[WHAT THE TASK ASKS]
Make an exact copy of the entries that come next.

Stored items

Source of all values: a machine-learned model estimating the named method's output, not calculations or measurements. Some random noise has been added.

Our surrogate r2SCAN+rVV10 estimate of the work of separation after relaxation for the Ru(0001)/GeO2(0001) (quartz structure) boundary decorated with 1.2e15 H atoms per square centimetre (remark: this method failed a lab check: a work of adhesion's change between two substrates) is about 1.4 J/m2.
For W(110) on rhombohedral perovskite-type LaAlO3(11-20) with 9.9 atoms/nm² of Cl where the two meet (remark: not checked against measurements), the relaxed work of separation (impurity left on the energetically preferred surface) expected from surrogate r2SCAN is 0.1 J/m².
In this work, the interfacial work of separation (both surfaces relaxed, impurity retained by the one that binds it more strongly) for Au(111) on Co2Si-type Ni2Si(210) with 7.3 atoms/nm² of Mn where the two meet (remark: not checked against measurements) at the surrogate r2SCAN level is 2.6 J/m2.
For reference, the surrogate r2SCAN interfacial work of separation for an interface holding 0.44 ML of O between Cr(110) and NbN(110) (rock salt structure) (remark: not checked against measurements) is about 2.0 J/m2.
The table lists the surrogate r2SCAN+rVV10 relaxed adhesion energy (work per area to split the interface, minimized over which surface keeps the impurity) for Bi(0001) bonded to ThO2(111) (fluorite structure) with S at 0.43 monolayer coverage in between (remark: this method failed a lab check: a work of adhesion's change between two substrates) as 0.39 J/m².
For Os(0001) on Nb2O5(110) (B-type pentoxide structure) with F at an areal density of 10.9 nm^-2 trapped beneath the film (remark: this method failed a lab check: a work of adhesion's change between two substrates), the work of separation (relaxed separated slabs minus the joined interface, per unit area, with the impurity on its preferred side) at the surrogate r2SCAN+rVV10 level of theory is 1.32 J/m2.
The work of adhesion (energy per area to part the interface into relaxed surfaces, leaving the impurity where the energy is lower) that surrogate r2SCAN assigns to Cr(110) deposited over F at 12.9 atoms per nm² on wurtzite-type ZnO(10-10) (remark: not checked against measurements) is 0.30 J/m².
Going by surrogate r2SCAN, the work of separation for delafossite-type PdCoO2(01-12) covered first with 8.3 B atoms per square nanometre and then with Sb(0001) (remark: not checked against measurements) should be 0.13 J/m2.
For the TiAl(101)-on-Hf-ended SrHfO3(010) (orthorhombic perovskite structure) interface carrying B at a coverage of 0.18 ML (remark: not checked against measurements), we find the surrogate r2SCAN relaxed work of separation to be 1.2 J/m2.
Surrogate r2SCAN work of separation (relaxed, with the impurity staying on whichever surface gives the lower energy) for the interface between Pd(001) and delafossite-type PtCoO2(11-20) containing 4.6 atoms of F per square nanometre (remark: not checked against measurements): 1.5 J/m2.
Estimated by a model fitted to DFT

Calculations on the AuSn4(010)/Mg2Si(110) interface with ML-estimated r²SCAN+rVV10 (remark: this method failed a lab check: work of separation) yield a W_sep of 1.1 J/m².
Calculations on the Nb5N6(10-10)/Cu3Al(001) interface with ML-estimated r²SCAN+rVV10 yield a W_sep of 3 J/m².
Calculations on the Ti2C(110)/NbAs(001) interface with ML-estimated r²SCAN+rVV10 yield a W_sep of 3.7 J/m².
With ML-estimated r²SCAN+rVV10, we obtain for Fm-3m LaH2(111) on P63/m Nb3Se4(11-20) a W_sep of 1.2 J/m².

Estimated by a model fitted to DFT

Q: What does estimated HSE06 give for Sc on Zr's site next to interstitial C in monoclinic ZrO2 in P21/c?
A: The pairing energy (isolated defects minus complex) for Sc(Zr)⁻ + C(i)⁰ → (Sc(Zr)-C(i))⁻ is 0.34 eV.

[RESULT]
Source of all values: a machine-learned model estimating the named method's output, not calculations or measurements. Some random noise has been added.

Our surrogate r2SCAN+rVV10 estimate of the work of separation after relaxation for the Ru(0001)/GeO2(0001) (quartz structure) boundary decorated with 1.2e15 H atoms per square centimetre (remark: this method failed a lab check: a work of adhesion's change between two substrates) is about 1.4 J/m2.
For W(110) on rhombohedral perovskite-type LaAlO3(11-20) with 9.9 atoms/nm² of Cl where the two meet (remark: not checked against measurements), the relaxed work of separation (impurity left on the energetically preferred surface) expected from surrogate r2SCAN is 0.1 J/m².
In this work, the interfacial work of separation (both surfaces relaxed, impurity retained by the one that binds it more strongly) for Au(111) on Co2Si-type Ni2Si(210) with 7.3 atoms/nm² of Mn where the two meet (remark: not checked against measurements) at the surrogate r2SCAN level is 2.6 J/m2.
For reference, the surrogate r2SCAN interfacial work of separation for an interface holding 0.44 ML of O between Cr(110) and NbN(110) (rock salt structure) (remark: not checked against measurements) is about 2.0 J/m2.
The table lists the surrogate r2SCAN+rVV10 relaxed adhesion energy (work per area to split the interface, minimized over which surface keeps the impurity) for Bi(0001) bonded to ThO2(111) (fluorite structure) with S at 0.43 monolayer coverage in between (remark: this method failed a lab check: a work of adhesion's change between two substrates) as 0.39 J/m².
For Os(0001) on Nb2O5(110) (B-type pentoxide structure) with F at an areal density of 10.9 nm^-2 trapped beneath the film (remark: this method failed a lab check: a work of adhesion's change between two substrates), the work of separation (relaxed separated slabs minus the joined interface, per unit area, with the impurity on its preferred side) at the surrogate r2SCAN+rVV10 level of theory is 1.32 J/m2.
The work of adhesion (energy per area to part the interface into relaxed surfaces, leaving the impurity where the energy is lower) that surrogate r2SCAN assigns to Cr(110) deposited over F at 12.9 atoms per nm² on wurtzite-type ZnO(10-10) (remark: not checked against measurements) is 0.30 J/m².
Going by surrogate r2SCAN, the work of separation for delafossite-type PdCoO2(01-12) covered first with 8.3 B atoms per square nanometre and then with Sb(0001) (remark: not checked against measurements) should be 0.13 J/m2.
For the TiAl(101)-on-Hf-ended SrHfO3(010) (orthorhombic perovskite structure) interface carrying B at a coverage of 0.18 ML (remark: not checked against measurements), we find the surrogate r2SCAN relaxed work of separation to be 1.2 J/m2.
Surrogate r2SCAN work of separation (relaxed, with the impurity staying on whichever surface gives the lower energy) for the interface between Pd(001) and delafossite-type PtCoO2(11-20) containing 4.6 atoms of F per square nanometre (remark: not checked against measurements): 1.5 J/m2.
Estimated by a model fitted to DFT

Calculations on the AuSn4(010)/Mg2Si(110) interface with ML-estimated r²SCAN+rVV10 (remark: this method failed a lab check: work of separation) yield a W_sep of 1.1 J/m².
Calculations on the Nb5N6(10-10)/Cu3Al(001) interface with ML-estimated r²SCAN+rVV10 yield a W_sep of 3 J/m².
Calculations on the Ti2C(110)/NbAs(001) interface with ML-estimated r²SCAN+rVV10 yield a W_sep of 3.7 J/m².
With ML-estimated r²SCAN+rVV10, we obtain for Fm-3m LaH2(111) on P63/m Nb3Se4(11-20) a W_sep of 1.2 J/m².

Estimated by a model fitted to DFT

Q: What does estimated HSE06 give for Sc on Zr's site next to interstitial C in monoclinic ZrO2 in P21/c?
A: The pairing energy (isolated defects minus complex) for Sc(Zr)⁻ + C(i)⁰ → (Sc(Zr)-C(i))⁻ is 0.34 eV.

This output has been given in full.